• [TASK GOAL]:
Return exactly the span that opens with the line containing "triiron silicide (Fe3Si);" and closes with the final line of the records, both included.

───── RECORD SET ─────

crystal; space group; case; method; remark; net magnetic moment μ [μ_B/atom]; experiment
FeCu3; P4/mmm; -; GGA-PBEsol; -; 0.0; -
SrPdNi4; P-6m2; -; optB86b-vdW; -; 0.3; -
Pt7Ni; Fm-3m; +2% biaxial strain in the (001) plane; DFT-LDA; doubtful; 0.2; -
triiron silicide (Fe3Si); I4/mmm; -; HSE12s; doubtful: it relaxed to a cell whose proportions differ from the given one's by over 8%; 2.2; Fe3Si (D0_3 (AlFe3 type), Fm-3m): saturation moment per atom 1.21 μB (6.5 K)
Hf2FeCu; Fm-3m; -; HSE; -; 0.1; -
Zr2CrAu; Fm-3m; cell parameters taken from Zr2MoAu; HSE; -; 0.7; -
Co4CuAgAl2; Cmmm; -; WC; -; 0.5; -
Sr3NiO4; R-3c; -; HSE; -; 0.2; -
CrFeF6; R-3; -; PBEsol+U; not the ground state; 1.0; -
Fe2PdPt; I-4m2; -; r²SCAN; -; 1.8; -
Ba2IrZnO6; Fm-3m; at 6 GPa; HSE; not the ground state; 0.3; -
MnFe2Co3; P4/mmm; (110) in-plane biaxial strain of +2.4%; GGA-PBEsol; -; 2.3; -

─────

• [OUTPUT OF THE TASK]:
triiron silicide (Fe3Si); I4/mmm; -; HSE12s; doubtful: it relaxed to a cell whose proportions differ from the given one's by over 8%; 2.2; Fe3Si (D0_3 (AlFe3 type), Fm-3m): saturation moment per atom 1.21 μB (6.5 K)
Hf2FeCu; Fm-3m; -; HSE; -; 0.1; -
Zr2CrAu; Fm-3m; cell parameters taken from Zr2MoAu; HSE; -; 0.7; -
Co4CuAgAl2; Cmmm; -; WC; -; 0.5; -
Sr3NiO4; R-3c; -; HSE; -; 0.2; -
CrFeF6; R-3; -; PBEsol+U; not the ground state; 1.0; -
Fe2PdPt; I-4m2; -; r²SCAN; -; 1.8; -
Ba2IrZnO6; Fm-3m; at 6 GPa; HSE; not the ground state; 0.3; -
MnFe2Co3; P4/mmm; (110) in-plane biaxial strain of +2.4%; GGA-PBEsol; -; 2.3; -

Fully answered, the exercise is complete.